▶ Assignment:
Which of the lines below hold the word "velocity"? Pull each of them out.

▶ Material for the task:

Computed values

| formula | symmetry | system | method | remark | result |
|---|---|---|---|---|---|
| gas-phase dissociative ionization e⁻ + TaF5(NCMe) → TaF5⁺ + MeCN + 2 e⁻ | - | NCMe: acetonitrile | PBE0-D3(BJ)//ωB97X-D3(BJ) | not checked against measurements | thermochemical reaction threshold ΔE(0 K) 14.20 eV |
| gaseous NiOCl⁺ | - | singlet, rearranged, cation of: chlorooxonickel | ωB97X-D3(BJ) | lacks the spin-orbit correction | charge on the Ni atom from Hirshfeld population analysis (HPA) 0.70 e; charge on the O atom from Hirshfeld population analysis (HPA) -0.07 e; charge on the Cl atom from Hirshfeld population analysis (HPA) 0.37 e |
| dissociation of adsorbed CH3CH(CH3)NCCH2 into adsorbed CH3C(CH3)NCCH2 and H on the Ni/Si-terminated NiSi(111) surface | - | - | optB88-vdW//rev-vdW-DF2 | the same calculation in rev-vdW-DF2 missed its lab check | activation energy from the adsorbed reactant 1.01 eV; apparent activation energy relative to the gas-phase reactant -1.68 eV |
| ZrO2(-111) (monoclinic, hydroxylated, bridging OH at 4.5 nm⁻²) | - | C atom (in C2F3O2; bonded to 3 F and C) of reacted CF3COOH (split into C2F3O2 (on Zr) and H (on O)), coverage 0.75 per nm² | r2SCAN ΔSCF on r2SCAN+rVV10 geometries | not checked against measurements; other products may be lower; less sure, as electrons probably drifted into a level that the hole pulls down | C 1s core-level shift with respect to C bound to 3 F and another C in gaseous CF3COOH -1.64 eV; relaxation contribution to the C 1s chemical shift, referenced to carbon bonded to 3 F and one C in the free CF3COOH molecule -1.46 eV |
| SiI4 on H-covered Ru(0001) (θ_H = 1 ML, fcc hollows) | - | coverage 0.99 per nm², intact | r2SCAN+rVV10 | not checked against measurements; at best metastable, as a reacted form is lower in r2SCAN+rVV10 | adsorption energy E_ads (negative = exothermic) -0.67 eV |
| bare W(110) | - | reaction MoO2Cl2 → MoOCl2* + O* at a full inhibitor layer of 3-hexyne (bound by hexyne → C6H9* + ½ H2; 3.4 per nm²), 1.48 nm² cell | rev-vdW-DF2//r2SCAN+rVV10 | not checked against measurements; from a constrained structure, not a true saddle; the top may be a constrained point on the way into the layer | transition-state energy referenced to the reactants at infinite separation 0.05 eV; TS energy on the inhibited surface relative to that on the uninhibited surface, each at its best site 4.43 eV |
| rock-salt LuS | - | r2SCAN structure | PBEsol | - | G/A (ballistic) across (001) 0.733 ×10¹⁵ S/m²; G/A (ballistic) across (110) 0.816 ×10¹⁵ S/m²; G/A (ballistic) across (111) 0.846 ×10¹⁵ S/m² |
| TMS-capped α-cristobalite SiO2(101) (2.4 OTMS/nm², 2.4 OH/nm²) | - | etch step (*O)Si(CH3)3 + HI(g) → (*O)SiI(CH3)2 + CH4(g) (HI replacing CH3), 1.63 nm² cell | r2SCAN+rVV10 | - | product-state length of the new Si-I bond 2.48 Å |
| gas-phase insertion reaction of SiCl2 with ZrF4 giving Zr(SiCl2F)F3 | - | - | ωB97X-D3(BJ) | - | length of the reacting Zr–F bond in the first reactant 1.90 Å; Mayer bond order of the reacting Zr-F bond in the first reactant 0.92; net charge on the Zr atom in reactant 1 by Hirshfeld partitioning 1.06 e |
| O vacancy with 2 added F atoms near the amorphous HfO2/amorphous InGa3Zn2O8 interface | - | 0.1 Å into the amorphous HfO2 from interface 2 | r2SCAN | one site in one model; shallow levels aren't counted; includes a wider rearrangement of the stack | equilibrium charge state for E_F = E_VBM of a-InGa3Zn2O8 1 e; stable charge state at the CBM of amorphous InGa3Zn2O8 0.00 e |
| Si-O bond-breaking reaction between H2O and Si(OH)F2-OH in liquid water | - | 3 further explicit waters, in pure water, associative path | r2SCAN-D4/SMD//B3LYP-D4 | this method missed its lab check; a lower path may exist | free energy of activation ΔG_act (25 °C, max. rise from reactants or any prior minimum) 59.6 kJ/mol; log10 of the per-bond transition state theory rate in s⁻¹ at 25 °C in pure H2O 2.3 |
| amorphous InGaZnO4 | - | In atom (bonded to 5 O; to 6 O without the defect; 2.36 Å from the defect) at an O vacancy holding one H (charge +1; as H on metal; the missing O was bonded to 3 In and 1 Zn; nearest metals In at 2.1 Å, In at 2.3 Å, In at 2.4 Å, Zn at 2.4 Å and Zn at 3.0 Å) | HSE06 on r2SCAN geometries | such values missed their lab check, which had only other elements; a learned potential made the glass | ¹¹⁵In NQCC (C_Q) -146 MHz |
| amorphous 5:1:3 indium-gallium-zinc oxide | - | O atom (bonded to 3 In and 1 Zn; to 3 In without the defect; 3.58 Å from the defect) at interstitial H (charge -1; as H on metal; nearest metals Zn at 1.7 Å, In at 1.9 Å, In at 2.9 Å, Zn at 3.1 Å and In at 3.5 Å) | r2SCAN | such values missed their lab check; a learned potential made the glass; usually not the lowest form at this charge; includes a lasting rearrangement of the glass | oxygen-17 quadrupolar coupling C_Q 3.54 MHz; quadrupole asymmetry parameter η 0.84 |
| oxygen vacancy (V_O) in amorphous indium gallium zinc oxide with In:Ga:Zn = 4:2:3 | - | mean over sites | DD-PBE0 + transition-state theory with r2SCAN prefactors | a learned potential made the glass; not checked against measurements; in r2SCAN it would probably ionise first at most sites; a larger cell would probably lower r2SCAN's barrier at most sites | log₁₀ Γ_v (Γ_v in s⁻¹), minimum-barrier vacancy hop, charge 0, T = 100 °C -10.3; log₁₀ Γ_v (Γ_v in s⁻¹), minimum-barrier vacancy hop, charge 0, T = 250 °C -3.3; log₁₀ Γ_v (Γ_v in s⁻¹), minimum-barrier vacancy hop, charge 0, T = 400 °C 0.5 |
| the reaction COOH* → COH* + O* on Mo(110) | - | - | rev-vdW-DF2 | not checked against measurements | reaction energy with each species adsorbed separately -1.47 eV |
| SiH4 adsorbed on the clean α-Al2O3(0001) surface | - | coverage 0.73 per nm², reacted: split into SiH3 (on Al and O) and H (on Al), 1 Si-H bond opened | ωB97M-V//r2SCAN+rVV10 | not checked against measurements; other products may be lower | energy change on reactive adsorption of the gas-phase molecule (negative if exothermic) -1.02 eV |
| wurtzite GaN with Sr on 8.33% of the cation sites and Ge on 8.33% of the cation sites | - | stress-free, one quasi-random Ga40Sr4Ge4N48 cell | HSE06 | not checked against measurements | a 3.241 Å; c lattice parameter 5.269 Å |
| TaNiAs | Pnma, orthorhombic | r2SCAN structure, axes b < a < c | PBEsol + Boltzmann transport with a constant mean free path | not checked against measurements | transverse orbital magnetoresistance ratio averaged over three axes for field times mean free path of 100 T nm 8.1 %; transverse orbital magnetoresistance ratio averaged over three axes for field times mean free path of 1000 T nm 210 %; longitudinal orbital MR (three-axis average, field × mean free path = 100 T nm) 4.2 %; longitudinal orbital MR (three-axis average, field × mean free path = 1000 T nm) 51 % |
| one Mg atom filling a single Ta vacancy 1.3 Å beneath the Al-terminated (110) facet of Al3Ta | - | - | rev-vdW-DF2 | - | signed vertical distance of Mg above the clean slab's top atoms -0.70 Å; shift of Mg from its lattice site 0.56 Å; minimum Mg–Al interatomic distance 2.75 Å; Mg Bader charge 1.42 e; Δr_max (host atoms) 0.25 Å |
| Mg3Pd | P63/mmc, hexagonal | r2SCAN structure | r2SCAN | - | Fermi velocity averaged over the Fermi surface 9.19 ×10⁵ m/s |
| TiCu3 | Pmmn | r2SCAN structure, axes a < c < b | HSE06 | - | Fermi velocity averaged over the Fermi surface 4.19 ×10⁵ m/s |
| gas-phase dissociative electron attachment e⁻ + HfCp(OH)3 → HfCp(OH)2⁻ + OH | - | - | r2SCAN-D4//ωB97X-D3(BJ) | not checked against measurements | thermochemical reaction threshold ΔE(0 K) 5.18 eV |
| formation of [Zn(NH2OH)2(H2O)4]²⁺ from [Zn(NH2OH)(H2O)5]²⁺ and NH2OH in aqueous solution with release of H2O | - | ligand, in any protonation state: hydroxylamine | LC-ωPBE-D3(BJ)/SMD//B3LYP-D4 with no outer waters | the same calculation in ωB97M-V/SMD missed its lab check; the method's mean absolute error on like measurements is 8.8 log units; a structure keeps a stray imaginary mode | log stability constant (log₁₀ K) at 25 °C 2.7 |
| monoclinic HfO2 | - | nitrogen–silicon complex (N(O)–Si(Hf)), in its lowest form at each charge | DD-r2SCAN | its two charges lie on unlike sites or axes; not checked against measurements | trap level E_t − E_v (−/2+) 2.60 eV; pressure derivative of the (+2/-1) level position above the valence-band maximum 8 meV/GPa; pressure coefficient of E_C − ε(+2/-1) 0 meV/GPa |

▶ Solution for this exercise:
| Mg3Pd | P63/mmc, hexagonal | r2SCAN structure | r2SCAN | - | Fermi velocity averaged over the Fermi surface 9.19 ×10⁵ m/s |
| TiCu3 | Pmmn | r2SCAN structure, axes a < c < b | HSE06 | - | Fermi velocity averaged over the Fermi surface 4.19 ×10⁵ m/s |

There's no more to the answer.